TASK PROMPT: With both ends included, repeat exactly the lines of the entries below from the one containing "functional: LAK on r2SCAN geometries" down to the one containing "isotropic hyperfine interaction", and no others.

──────── PROVIDED DATA ────────

amorphous phase of InGaZnO4 (270 K/ps quench), O atom (neighbours Ga at 1.88 Å (which has 4 O), Zn at 1.99 Å (4 O), Zn at 2.00 Å (4 O), In at 2.48 Å (5 O); 2.78 Å from the defect) at an O vacancy (charge +1; the missing O was bonded to 2 In and 2 Zn; nearest metals Zn at 1.8 Å, In at 2.0 Å, Zn at 2.1 Å, In at 2.4 Å and Ga at 3.4 Å)
functional: LAK on r2SCAN geometries
remark: not checked against measurements; a learned potential made the glass; it may ionize in a larger cell; this form is never the stable one in HSE06
isotropic hyperfine interaction constant of the ¹⁷O nucleus: -82.0 MHz
principal ¹⁷O hyperfine coupling constant of smallest magnitude: -76.0 MHz
intermediate-magnitude ¹⁷O A-tensor principal component: -76.0 MHz
largest-magnitude principal value of the ¹⁷O hyperfine tensor: -95.0 MHz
{"compound": "SrSiF6", "space_group": "R-3", "method": "DFT-r2SCAN", "remark": "doubtful", "direction-averaged hole mass mh (harmonic mean) [m_e]": 8.270}
{"compound": "Sr2PtCd", "space_group": "R3m", "method": "DFT-r2SCAN", "near-Fermi-level density of states (DOS, window half-width ≈ 0.2 eV) [states/eV per atom]": 0.567}
{"compound": "As4 Cd2 In1 V1", "space_group": "I4̄", "system": "+1.5% biaxial strain in the (001) plane", "method": "DFT-r2SCAN", "near-Fermi-level density of states (DOS, window half-width ≈ 0.2 eV) [states/eV per atom]": 0.083, "energy relative to the unstrained structure [meV atom⁻¹]": 2.184, "⟨σ∥⟩ (tension positive) [GPa]": 0.882}
{"compound": "Mg1 Sc2 Se6 Si1", "space_group": "R3̄", "method": "DFT-PBEsol", "Debye temperature derived from elastic moduli [K]": 282.5}
{"compound": "Sr2TiNbO6", "space_group": "I4/m", "method": "vdW-DF2", "near-Fermi-level density of states (DOS, window half-width ≈ 0.2 eV) [states/eV per atom]": 0.253}
{"compound": "Hf2 Se10 Sn3", "space_group": "C2/m", "system": "+0.75% biaxial strain in the (001) plane", "method": "HSE06+D3(BJ)", "theoretical electronic band gap [eV]": 0.49}
{"compound": "Co1 Ga1 Ge1", "space_group": "P4/nmm", "method": "BLYP", "remark": "doubtful: it includes the strain energy of another functional's geometry", "enthalpy of formation [eV atom⁻¹]": 0.07}
{"compound": "Pt5Ni3", "space_group": "I-4m2", "method": "EAM (force field)", "average volume per atom [A^3/atom]": 13.3}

| compound | symmetry | functional | remark | excess enthalpy over a mechanical mixture of Pm K<sub>3</sub>RbAg<sub>2</sub>Bi<sub>2</sub> and Pm Na<sub>3</sub>RbAg<sub>2</sub>Bi<sub>2</sub> [meV atom⁻¹] |
|---|---|---|---|---|
| monoclinic ordered KNa<sub>0.5</sub>Rb<sub>0.5</sub>AgBi | Pm | WC | doubtful: it includes the strain energy of another functional's geometry | 2.393 |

────────

RESULT FOR THIS TASK:
functional: LAK on r2SCAN geometries
remark: not checked against measurements; a learned potential made the glass; it may ionize in a larger cell; this form is never the stable one in HSE06
isotropic hyperfine interaction constant of the ¹⁷O nucleus: -82.0 MHz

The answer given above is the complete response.